# [WHAT YOU HAVE TO DO]
Only the lines from the start of the entries up to and including the line with "5.18 μΩ cm per at.%" should be written out, exactly as they stand.

# [DATASET EXCERPTS]
════════════════════

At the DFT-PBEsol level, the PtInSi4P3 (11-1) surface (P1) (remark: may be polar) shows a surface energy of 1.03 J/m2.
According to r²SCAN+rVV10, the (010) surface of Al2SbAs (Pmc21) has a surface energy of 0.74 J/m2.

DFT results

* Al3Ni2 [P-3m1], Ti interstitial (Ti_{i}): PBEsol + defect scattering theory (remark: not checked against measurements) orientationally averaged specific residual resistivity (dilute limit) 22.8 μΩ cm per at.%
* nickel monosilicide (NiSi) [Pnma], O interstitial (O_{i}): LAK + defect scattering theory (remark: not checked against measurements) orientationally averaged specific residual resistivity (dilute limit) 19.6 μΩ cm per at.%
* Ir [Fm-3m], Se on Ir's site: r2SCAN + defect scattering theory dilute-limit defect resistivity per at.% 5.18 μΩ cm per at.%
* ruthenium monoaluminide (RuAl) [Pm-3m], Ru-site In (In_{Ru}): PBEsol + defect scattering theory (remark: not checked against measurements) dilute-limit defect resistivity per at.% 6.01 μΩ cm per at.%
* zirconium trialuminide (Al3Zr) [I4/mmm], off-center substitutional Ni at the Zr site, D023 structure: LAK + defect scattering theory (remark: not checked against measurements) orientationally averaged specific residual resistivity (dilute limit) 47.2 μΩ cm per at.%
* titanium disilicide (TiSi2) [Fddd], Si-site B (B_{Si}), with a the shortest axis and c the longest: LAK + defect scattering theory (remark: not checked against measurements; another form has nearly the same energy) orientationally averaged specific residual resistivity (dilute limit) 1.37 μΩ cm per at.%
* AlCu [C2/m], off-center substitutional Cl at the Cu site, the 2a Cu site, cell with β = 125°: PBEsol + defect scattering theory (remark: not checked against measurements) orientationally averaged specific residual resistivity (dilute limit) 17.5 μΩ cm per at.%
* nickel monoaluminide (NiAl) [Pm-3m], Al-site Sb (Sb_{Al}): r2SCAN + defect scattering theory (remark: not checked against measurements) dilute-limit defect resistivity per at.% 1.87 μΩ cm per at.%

════════════════════

# [WRITTEN SOLUTION]
At the DFT-PBEsol level, the PtInSi4P3 (11-1) surface (P1) (remark: may be polar) shows a surface energy of 1.03 J/m2.
According to r²SCAN+rVV10, the (010) surface of Al2SbAs (Pmc21) has a surface energy of 0.74 J/m2.

DFT results

* Al3Ni2 [P-3m1], Ti interstitial (Ti_{i}): PBEsol + defect scattering theory (remark: not checked against measurements) orientationally averaged specific residual resistivity (dilute limit) 22.8 μΩ cm per at.%
* nickel monosilicide (NiSi) [Pnma], O interstitial (O_{i}): LAK + defect scattering theory (remark: not checked against measurements) orientationally averaged specific residual resistivity (dilute limit) 19.6 μΩ cm per at.%
* Ir [Fm-3m], Se on Ir's site: r2SCAN + defect scattering theory dilute-limit defect resistivity per at.% 5.18 μΩ cm per at.%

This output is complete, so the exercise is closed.